Find the line containing "4f levels left" in the records below. Copy exactly that line and each one after it, ending at the line containing "Ta12V2SnMo15 [P-4m2] by", and nothing more.

--- Records shown ---

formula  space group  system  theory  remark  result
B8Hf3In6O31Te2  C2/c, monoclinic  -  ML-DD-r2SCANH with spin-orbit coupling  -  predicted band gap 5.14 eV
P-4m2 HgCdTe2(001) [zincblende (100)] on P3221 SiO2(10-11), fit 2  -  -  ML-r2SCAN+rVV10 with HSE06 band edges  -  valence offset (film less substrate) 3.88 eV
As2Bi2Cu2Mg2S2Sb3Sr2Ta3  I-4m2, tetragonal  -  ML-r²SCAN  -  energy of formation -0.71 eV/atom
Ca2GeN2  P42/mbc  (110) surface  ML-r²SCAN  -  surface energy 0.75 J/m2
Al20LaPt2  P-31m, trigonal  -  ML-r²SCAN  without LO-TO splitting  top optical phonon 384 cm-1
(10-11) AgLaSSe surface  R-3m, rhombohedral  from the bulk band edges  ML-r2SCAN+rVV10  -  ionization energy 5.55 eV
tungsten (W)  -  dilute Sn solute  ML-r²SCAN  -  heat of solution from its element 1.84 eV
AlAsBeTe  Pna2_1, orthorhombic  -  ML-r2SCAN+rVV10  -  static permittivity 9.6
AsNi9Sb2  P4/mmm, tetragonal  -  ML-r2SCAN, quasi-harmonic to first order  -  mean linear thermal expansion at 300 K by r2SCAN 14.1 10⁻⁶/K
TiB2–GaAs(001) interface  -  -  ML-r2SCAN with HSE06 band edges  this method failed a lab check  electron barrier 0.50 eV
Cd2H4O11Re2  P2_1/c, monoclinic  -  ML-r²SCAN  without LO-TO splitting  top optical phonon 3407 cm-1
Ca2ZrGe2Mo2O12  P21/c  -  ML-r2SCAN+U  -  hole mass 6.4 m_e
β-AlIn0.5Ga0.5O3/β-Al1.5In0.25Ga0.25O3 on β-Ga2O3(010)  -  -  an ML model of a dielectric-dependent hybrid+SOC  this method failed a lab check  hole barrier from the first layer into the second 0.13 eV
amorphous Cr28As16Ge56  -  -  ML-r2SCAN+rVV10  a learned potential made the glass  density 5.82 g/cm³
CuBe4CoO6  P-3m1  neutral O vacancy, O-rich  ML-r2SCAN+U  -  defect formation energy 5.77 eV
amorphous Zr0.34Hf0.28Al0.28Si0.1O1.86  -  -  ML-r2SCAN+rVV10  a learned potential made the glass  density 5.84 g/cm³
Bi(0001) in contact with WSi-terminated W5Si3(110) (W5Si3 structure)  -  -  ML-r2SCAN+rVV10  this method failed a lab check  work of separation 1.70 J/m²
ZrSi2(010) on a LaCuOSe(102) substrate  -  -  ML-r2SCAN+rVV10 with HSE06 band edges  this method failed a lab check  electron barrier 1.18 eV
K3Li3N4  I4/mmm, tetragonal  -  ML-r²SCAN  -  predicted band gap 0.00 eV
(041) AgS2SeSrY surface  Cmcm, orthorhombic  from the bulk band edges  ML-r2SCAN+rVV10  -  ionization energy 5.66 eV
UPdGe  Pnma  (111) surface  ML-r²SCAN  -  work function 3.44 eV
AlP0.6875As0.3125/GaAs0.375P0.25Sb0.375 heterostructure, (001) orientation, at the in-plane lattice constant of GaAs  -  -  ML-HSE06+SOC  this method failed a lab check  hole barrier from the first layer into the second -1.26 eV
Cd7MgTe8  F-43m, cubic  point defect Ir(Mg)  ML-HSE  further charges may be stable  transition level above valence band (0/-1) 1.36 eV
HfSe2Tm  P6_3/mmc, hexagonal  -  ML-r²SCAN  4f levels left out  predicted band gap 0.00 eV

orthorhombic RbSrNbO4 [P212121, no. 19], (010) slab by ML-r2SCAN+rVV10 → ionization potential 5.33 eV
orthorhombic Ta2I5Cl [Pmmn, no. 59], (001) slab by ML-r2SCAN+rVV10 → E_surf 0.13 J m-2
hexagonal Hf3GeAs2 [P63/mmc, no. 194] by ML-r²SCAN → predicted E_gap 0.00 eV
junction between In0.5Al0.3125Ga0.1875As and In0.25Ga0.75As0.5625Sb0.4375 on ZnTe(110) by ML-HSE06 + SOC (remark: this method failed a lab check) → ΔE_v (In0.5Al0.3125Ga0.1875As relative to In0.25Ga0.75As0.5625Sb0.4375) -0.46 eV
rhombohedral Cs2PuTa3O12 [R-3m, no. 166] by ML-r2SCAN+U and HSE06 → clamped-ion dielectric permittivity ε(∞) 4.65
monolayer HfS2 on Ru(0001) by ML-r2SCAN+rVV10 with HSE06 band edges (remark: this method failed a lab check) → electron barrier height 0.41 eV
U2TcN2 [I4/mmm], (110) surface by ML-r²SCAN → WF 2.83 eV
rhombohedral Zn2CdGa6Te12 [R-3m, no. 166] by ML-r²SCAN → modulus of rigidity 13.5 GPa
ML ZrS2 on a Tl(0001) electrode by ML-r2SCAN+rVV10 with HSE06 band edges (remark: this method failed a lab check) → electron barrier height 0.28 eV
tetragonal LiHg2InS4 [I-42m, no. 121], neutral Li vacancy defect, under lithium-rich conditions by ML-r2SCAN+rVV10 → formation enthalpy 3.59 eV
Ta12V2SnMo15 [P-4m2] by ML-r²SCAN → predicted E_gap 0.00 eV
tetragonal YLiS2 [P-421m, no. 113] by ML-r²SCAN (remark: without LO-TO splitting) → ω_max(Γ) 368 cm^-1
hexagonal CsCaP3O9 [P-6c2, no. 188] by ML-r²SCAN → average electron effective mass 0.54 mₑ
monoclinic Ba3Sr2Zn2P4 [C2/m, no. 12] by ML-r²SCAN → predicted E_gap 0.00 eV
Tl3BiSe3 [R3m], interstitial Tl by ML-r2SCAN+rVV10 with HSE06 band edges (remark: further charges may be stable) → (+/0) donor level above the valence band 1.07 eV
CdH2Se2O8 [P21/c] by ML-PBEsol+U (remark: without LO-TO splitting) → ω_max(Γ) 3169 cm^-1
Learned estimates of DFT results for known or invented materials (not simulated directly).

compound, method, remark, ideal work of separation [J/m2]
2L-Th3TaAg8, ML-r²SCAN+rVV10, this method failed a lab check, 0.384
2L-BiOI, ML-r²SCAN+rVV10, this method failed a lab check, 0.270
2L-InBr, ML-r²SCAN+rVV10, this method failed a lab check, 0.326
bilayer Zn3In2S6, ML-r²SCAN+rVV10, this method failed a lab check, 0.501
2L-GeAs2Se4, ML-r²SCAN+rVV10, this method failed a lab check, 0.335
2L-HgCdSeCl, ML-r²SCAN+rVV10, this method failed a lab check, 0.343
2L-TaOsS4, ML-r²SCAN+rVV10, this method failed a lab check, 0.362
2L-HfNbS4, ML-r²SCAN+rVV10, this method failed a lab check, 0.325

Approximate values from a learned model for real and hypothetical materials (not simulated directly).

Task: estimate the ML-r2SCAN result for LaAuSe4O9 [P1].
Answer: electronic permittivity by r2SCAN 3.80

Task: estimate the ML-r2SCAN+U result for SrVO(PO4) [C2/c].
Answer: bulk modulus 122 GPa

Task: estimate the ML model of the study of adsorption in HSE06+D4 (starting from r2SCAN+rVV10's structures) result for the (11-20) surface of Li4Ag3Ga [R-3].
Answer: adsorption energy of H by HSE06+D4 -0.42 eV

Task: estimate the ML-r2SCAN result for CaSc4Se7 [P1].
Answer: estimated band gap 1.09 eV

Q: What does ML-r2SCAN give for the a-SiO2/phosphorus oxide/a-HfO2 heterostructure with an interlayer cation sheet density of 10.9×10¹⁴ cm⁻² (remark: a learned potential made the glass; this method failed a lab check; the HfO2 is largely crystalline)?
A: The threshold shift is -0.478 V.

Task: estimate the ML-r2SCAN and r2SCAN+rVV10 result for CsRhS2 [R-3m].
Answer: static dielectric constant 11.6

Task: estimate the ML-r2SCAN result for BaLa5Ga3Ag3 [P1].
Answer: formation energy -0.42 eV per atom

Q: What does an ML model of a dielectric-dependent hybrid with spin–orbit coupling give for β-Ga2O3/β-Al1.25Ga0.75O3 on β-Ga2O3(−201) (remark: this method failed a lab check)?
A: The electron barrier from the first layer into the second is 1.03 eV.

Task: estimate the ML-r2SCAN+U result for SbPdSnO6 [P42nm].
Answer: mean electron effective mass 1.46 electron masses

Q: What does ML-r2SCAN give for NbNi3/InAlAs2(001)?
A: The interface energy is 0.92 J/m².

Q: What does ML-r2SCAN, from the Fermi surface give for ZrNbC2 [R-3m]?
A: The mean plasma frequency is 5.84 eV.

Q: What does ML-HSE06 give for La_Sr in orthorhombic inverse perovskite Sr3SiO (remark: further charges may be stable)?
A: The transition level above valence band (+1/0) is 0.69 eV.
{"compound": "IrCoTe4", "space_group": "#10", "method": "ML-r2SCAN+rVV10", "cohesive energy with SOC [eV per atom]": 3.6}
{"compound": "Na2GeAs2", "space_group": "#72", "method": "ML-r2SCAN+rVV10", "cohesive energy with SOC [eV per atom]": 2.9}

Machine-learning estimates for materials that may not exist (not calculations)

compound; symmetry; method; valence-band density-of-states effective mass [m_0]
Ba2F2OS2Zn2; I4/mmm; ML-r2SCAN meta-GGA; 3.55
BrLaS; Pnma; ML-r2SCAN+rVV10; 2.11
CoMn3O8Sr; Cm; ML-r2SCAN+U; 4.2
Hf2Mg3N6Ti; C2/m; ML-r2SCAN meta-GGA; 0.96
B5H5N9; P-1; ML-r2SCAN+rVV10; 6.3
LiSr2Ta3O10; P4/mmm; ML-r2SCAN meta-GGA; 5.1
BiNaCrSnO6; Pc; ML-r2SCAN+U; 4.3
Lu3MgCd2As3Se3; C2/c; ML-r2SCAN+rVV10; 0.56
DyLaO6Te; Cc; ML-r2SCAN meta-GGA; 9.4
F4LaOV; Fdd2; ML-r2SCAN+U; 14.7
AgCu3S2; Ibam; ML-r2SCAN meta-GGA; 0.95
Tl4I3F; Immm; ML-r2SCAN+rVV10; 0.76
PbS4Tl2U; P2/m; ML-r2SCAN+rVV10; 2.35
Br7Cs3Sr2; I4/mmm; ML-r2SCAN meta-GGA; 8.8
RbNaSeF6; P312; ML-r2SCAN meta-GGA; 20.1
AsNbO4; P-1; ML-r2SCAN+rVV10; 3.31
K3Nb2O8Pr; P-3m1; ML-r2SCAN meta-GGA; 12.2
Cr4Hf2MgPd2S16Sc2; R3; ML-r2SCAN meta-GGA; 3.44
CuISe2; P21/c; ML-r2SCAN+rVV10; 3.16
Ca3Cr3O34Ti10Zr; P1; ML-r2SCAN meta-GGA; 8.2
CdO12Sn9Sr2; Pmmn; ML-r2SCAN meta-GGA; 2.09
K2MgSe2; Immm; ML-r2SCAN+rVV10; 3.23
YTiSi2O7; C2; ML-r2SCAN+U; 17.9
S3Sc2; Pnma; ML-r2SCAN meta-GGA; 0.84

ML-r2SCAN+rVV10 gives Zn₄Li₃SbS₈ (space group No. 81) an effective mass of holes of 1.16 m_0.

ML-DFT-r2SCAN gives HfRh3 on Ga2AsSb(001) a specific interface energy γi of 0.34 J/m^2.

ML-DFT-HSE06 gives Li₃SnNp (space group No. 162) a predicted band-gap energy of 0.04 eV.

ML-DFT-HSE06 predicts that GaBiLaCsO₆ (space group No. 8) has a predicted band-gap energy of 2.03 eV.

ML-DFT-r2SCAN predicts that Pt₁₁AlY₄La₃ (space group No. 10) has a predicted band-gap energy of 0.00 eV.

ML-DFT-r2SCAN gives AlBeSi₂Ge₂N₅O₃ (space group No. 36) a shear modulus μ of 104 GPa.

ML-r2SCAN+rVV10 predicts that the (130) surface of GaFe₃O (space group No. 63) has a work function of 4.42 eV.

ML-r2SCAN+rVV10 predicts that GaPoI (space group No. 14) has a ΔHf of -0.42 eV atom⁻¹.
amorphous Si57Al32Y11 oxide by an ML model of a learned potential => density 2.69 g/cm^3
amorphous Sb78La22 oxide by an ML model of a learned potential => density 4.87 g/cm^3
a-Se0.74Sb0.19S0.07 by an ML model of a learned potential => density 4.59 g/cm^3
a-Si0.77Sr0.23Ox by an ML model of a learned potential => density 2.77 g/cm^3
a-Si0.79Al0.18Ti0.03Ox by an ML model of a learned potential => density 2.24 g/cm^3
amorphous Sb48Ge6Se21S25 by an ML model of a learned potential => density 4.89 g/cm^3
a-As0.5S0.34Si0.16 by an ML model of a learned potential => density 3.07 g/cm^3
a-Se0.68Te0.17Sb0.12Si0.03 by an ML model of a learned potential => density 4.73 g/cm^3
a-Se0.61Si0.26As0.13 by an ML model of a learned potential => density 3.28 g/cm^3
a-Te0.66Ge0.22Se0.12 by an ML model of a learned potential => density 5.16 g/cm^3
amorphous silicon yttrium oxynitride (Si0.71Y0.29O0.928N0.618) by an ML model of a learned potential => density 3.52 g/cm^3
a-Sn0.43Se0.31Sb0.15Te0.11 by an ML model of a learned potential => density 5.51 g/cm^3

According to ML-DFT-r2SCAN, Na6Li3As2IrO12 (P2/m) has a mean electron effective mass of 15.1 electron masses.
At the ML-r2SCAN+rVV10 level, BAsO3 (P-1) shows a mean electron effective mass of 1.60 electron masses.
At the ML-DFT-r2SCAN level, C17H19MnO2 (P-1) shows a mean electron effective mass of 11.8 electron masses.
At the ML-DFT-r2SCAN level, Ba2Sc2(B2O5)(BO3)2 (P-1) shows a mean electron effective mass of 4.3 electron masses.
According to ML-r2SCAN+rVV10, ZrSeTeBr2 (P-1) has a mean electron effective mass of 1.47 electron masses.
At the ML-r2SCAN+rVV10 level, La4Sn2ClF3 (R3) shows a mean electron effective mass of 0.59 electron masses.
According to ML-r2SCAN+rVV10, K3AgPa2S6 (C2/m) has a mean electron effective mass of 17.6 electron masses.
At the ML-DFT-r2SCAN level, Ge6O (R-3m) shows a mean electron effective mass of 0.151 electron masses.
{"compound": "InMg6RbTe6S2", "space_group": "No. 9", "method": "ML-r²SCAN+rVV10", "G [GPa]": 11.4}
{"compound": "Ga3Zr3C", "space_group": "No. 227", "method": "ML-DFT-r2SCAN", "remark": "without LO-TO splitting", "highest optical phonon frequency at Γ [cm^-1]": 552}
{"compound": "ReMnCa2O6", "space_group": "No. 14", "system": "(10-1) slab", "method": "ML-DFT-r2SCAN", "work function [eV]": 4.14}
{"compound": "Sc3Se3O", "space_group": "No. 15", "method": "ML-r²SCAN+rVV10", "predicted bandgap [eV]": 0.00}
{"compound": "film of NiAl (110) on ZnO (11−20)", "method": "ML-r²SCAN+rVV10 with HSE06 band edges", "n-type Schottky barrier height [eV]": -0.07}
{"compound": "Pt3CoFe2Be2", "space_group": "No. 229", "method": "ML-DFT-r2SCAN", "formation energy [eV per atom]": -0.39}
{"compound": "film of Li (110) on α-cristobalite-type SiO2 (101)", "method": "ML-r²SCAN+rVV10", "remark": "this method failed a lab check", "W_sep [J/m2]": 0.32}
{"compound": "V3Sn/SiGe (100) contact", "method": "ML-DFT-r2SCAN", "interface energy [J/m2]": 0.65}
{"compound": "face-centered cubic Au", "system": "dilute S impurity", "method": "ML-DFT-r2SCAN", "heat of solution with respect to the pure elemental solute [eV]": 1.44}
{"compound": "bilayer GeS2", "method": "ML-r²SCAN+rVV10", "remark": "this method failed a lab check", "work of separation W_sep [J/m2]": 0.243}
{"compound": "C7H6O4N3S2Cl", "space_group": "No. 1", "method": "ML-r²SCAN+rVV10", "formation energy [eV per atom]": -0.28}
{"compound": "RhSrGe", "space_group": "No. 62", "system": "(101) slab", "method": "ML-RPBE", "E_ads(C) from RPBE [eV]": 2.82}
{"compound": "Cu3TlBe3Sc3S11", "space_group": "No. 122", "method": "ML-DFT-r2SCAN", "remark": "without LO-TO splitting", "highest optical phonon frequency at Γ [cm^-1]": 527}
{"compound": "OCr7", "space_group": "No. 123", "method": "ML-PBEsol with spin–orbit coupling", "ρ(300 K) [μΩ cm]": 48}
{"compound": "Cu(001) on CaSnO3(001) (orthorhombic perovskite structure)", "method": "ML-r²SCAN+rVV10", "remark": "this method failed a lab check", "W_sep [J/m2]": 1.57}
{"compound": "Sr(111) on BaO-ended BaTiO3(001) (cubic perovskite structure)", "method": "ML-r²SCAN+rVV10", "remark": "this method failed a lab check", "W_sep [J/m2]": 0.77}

---

**Result**
HfSe2Tm  P6_3/mmc, hexagonal  -  ML-r²SCAN  4f levels left out  predicted band gap 0.00 eV

orthorhombic RbSrNbO4 [P212121, no. 19], (010) slab by ML-r2SCAN+rVV10 → ionization potential 5.33 eV
orthorhombic Ta2I5Cl [Pmmn, no. 59], (001) slab by ML-r2SCAN+rVV10 → E_surf 0.13 J m-2
hexagonal Hf3GeAs2 [P63/mmc, no. 194] by ML-r²SCAN → predicted E_gap 0.00 eV
junction between In0.5Al0.3125Ga0.1875As and In0.25Ga0.75As0.5625Sb0.4375 on ZnTe(110) by ML-HSE06 + SOC (remark: this method failed a lab check) → ΔE_v (In0.5Al0.3125Ga0.1875As relative to In0.25Ga0.75As0.5625Sb0.4375) -0.46 eV
rhombohedral Cs2PuTa3O12 [R-3m, no. 166] by ML-r2SCAN+U and HSE06 → clamped-ion dielectric permittivity ε(∞) 4.65
monolayer HfS2 on Ru(0001) by ML-r2SCAN+rVV10 with HSE06 band edges (remark: this method failed a lab check) → electron barrier height 0.41 eV
U2TcN2 [I4/mmm], (110) surface by ML-r²SCAN → WF 2.83 eV
rhombohedral Zn2CdGa6Te12 [R-3m, no. 166] by ML-r²SCAN → modulus of rigidity 13.5 GPa
ML ZrS2 on a Tl(0001) electrode by ML-r2SCAN+rVV10 with HSE06 band edges (remark: this method failed a lab check) → electron barrier height 0.28 eV
tetragonal LiHg2InS4 [I-42m, no. 121], neutral Li vacancy defect, under lithium-rich conditions by ML-r2SCAN+rVV10 → formation enthalpy 3.59 eV
Ta12V2SnMo15 [P-4m2] by ML-r²SCAN → predicted E_gap 0.00 eV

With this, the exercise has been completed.